### Task directions
Print the line that has "crystal; space group; theory; result" in it, then every remaining line of the data, exactly and without anything extra.

[Stored data Boundary: Start]

Computed values

crystal; space group; theory; result
ScTi2O5; Cc; r2SCAN+U; "density of states effective mass for electrons 7.9 m0; effective conduction band density of states (300 K) 5.6e+20 cm^-3; E(next same-spin CB) − E(lowest CB) 0.02 eV; absolute energy difference between the majority- and minority-spin conduction band edges 0.10 eV; hole eff. mass 5.9 m0; hole density-of-states effective mass 3.1 m0"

[Stored data Boundary: End]

### The completed task
crystal; space group; theory; result
ScTi2O5; Cc; r2SCAN+U; "density of states effective mass for electrons 7.9 m0; effective conduction band density of states (300 K) 5.6e+20 cm^-3; E(next same-spin CB) − E(lowest CB) 0.02 eV; absolute energy difference between the majority- and minority-spin conduction band edges 0.10 eV; hole eff. mass 5.9 m0; hole density-of-states effective mass 3.1 m0"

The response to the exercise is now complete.